WHAT IS NEEDED: Each line of the data that includes the string "vacancy" is to be copied out.

☆ ☆ ☆ ☆ ☆ ☆ ☆

KAgO (I4/mmm, No. 139); ML-r2SCAN (remark: without LO-TO splitting); highest-frequency Γ mode without LO–TO splitting: 511 cm^-1
Fe6Se2SO9 (P42/ncm); ML-r2SCAN+rVV10; shear modulus: 27.7 GPa
non-crystalline 45.6ZnO-36.3ZrO<sub>2</sub>-14.5TiO<sub>2</sub>-3.6Ga<sub>2</sub>O<sub>3</sub> (mol%); ML-r2SCAN (remark: a learned potential made the glass); zero-frequency dielectric constant: 19.7
non-crystalline 64.9SiO<sub>2</sub>-23.6K<sub>2</sub>O-11.5P<sub>2</sub>O<sub>5</sub> (mol%); ML-r2SCAN (remark: a learned potential made the glass); zero-frequency dielectric constant: 5.56
Rb2Cu2CrS4 (P42/mcm); ML-HSE06+SOC; electron effective mass: 1.42 m₀
manganese metal (Mn) (P6/mmm, No. 191), single calcium impurity atom; ML-r2SCAN; enthalpy of dissolution of the solute from its elemental form: 1.48 eV
CsClF4 (I4/mcm), (213) surface; ML-r2SCAN; specific surface energy: 0.13 J/m2
amorphous As49Si8S31Se12; an ML model of a learned potential; density (d): 3.36 g/cm^3
Y3InGa (Pm-3m), In and Y on each other's sites, charge: 0; ML-r2SCAN; close anti-site pair energy: 1.64 eV
Ti4MoIr (C2/m); ML-r2SCAN; predicted band gap: 0.00 eV
Ca3Al3NbSi2O14 (P321), N on O's site, in the growth that favours it most; ML-r2SCAN with HSE06 band edges (remark: further charges may be stable); formation energy with the Fermi level at midgap: 2.21 eV
Ba<sub>2</sub>Sn(VO<sub>4</sub>)<sub>2</sub> (R-3m, No. 166), (10-11)-oriented surface; ML-r2SCAN; valence band maximum below the vacuum level: 4.69 eV
AgAl<sub>3</sub>As<sub>2</sub>Te<sub>2</sub> (P-4m2, No. 115); ML-r2SCANh; electronic contribution to the dielectric constant: 7.54
YGaO3 (Pnma), interstitial Zn; an ML model of the study of a defect (r2SCAN, against HSE06's band edges) (remark: further charges may be stable); E<sub>f</sub>(defect) at E<sub>F</sub> = (E<sub>V</sub> + E<sub>C</sub>)/2 for the most favorable chemical potentials: 3.95 eV
Sb<sub>22</sub>H<sub>40</sub>S<sub>2</sub>O<sub>4</sub> (P-1, No. 2); ML-HSE06; predicted band gap: 0.82 eV
PdTe(10-10) deposited on Cu<sub>3</sub>VS<sub>4</sub>(110); ML-r2SCAN+rVV10 (remark: this method failed a lab check); work per unit area to separate the interface into two free surfaces: 0.67 J/m2
non-crystalline Si<sub>0.57</sub>Y<sub>0.36</sub>Ca<sub>0.07</sub>O<sub>0.65</sub>N<sub>0.733</sub>; ML-r2SCAN (remark: a learned potential made the glass); zero-frequency dielectric constant: 13.0
amorphous Si76Y24 oxynitride with 30% N; ML-r2SCAN with HSE06's shift (remark: a learned potential made the glass; this method failed a lab check); predicted Tauc-plot optical bandgap: 5.07 eV
non-crystalline Si<sub>0.84</sub>Al<sub>0.1</sub>Ca<sub>0.06</sub>O<sub>0.329</sub>N<sub>1.041</sub>; ML-r2SCAN with HSE06's shift (remark: a learned potential made the glass; this method failed a lab check); predicted Tauc-plot optical bandgap: 4.79 eV
ErCuSn (P6<sub>3</sub>/mmc, No. 194), neutral Sn-site vacancy (VSn), tin-rich environment; ML-r2SCAN; E<sub>form</sub>: 3.24 eV
Mo<sub>3</sub>C<sub>2</sub> (R-3m, No. 166), vacancy-mediated C self-diffusion, path: the easiest; ML-r2SCAN on a learned potential's paths; E<sub>m</sub>: 2.01 eV
amorphous Ge26As13Ga17Se22S22; ML-r2SCAN+D3 (remark: a learned potential made the glass); formation energy E<sub>f</sub>: -0.27 eV/atom
Sc<sub>3</sub>InS<sub>6</sub> (P2<sub>1</sub>2<sub>1</sub>2, No. 18); ML-r2SCAN; electronic contribution to the dielectric constant: 7.93
Mn<sub>3</sub>Ga<sub>3</sub>Pd<sub>4</sub> (P-3m1, No. 164); ML-r2SCAN; ρ(300 K): 21.3 μΩ-cm
non-crystalline 40.6Al<sub>2</sub>O<sub>3</sub>-49.6SiO<sub>2</sub>-9.8Ta<sub>2</sub>O<sub>5</sub> (mol%); ML-r2SCAN+rVV10 (remark: a learned potential made the glass); mass per unit volume: 3.57 g/cm^3
Sc<sub>4</sub>Al<sub>2</sub>O<sub>9</sub> (P2<sub>1</sub>/c, No. 14), (120)-oriented surface; ML-r2SCAN; specific surface energy: 1.46 J/m2
Pt<sub>7</sub>B<sub>4</sub>C<sub>4</sub> (Immm, No. 71), one boron and one platinum atom with their lattice sites swapped, charge: 0; ML-r2SCAN; close anti-site pair energy: 3.01 eV
TlBiCdCl<sub>6</sub> (P-31c, No. 163); ML-r2SCAN+rVV10; electron effective mass: 1.03 m₀
I-42d AgInSe2(110) on P2/c Lu2WO6(001); ML-r2SCAN+rVV10 with HSE06 band edges; valence band discontinuity ΔE<sub>v</sub> (positive if higher in AgInSe<sub>2</sub>): 2.75 eV
GeMoO<sub>4</sub> (I4<sub>1</sub>md, No. 109), neutral Mo-site vacancy (VMo), molybdenum-rich environment; ML-r2SCAN; E<sub>form</sub>: 4.09 eV
elemental mercury (Hg) (Fm-3m, No. 225), single aluminum impurity atom; ML-r2SCAN; enthalpy of dissolution of the solute from its elemental form: 0.29 eV
a-Co<sub>63</sub>Al<sub>18</sub>Ta<sub>10</sub>Fe<sub>9</sub>; ML-r2SCAN (remark: a learned potential made the glass); ΔE<sub>f</sub>: -0.05 eV/atom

☆ ☆ ☆ ☆ ☆ ☆ ☆

EXPECTED ANSWER:
ErCuSn (P6<sub>3</sub>/mmc, No. 194), neutral Sn-site vacancy (VSn), tin-rich environment; ML-r2SCAN; E<sub>form</sub>: 3.24 eV
Mo<sub>3</sub>C<sub>2</sub> (R-3m, No. 166), vacancy-mediated C self-diffusion, path: the easiest; ML-r2SCAN on a learned potential's paths; E<sub>m</sub>: 2.01 eV
GeMoO<sub>4</sub> (I4<sub>1</sub>md, No. 109), neutral Mo-site vacancy (VMo), molybdenum-rich environment; ML-r2SCAN; E<sub>form</sub>: 4.09 eV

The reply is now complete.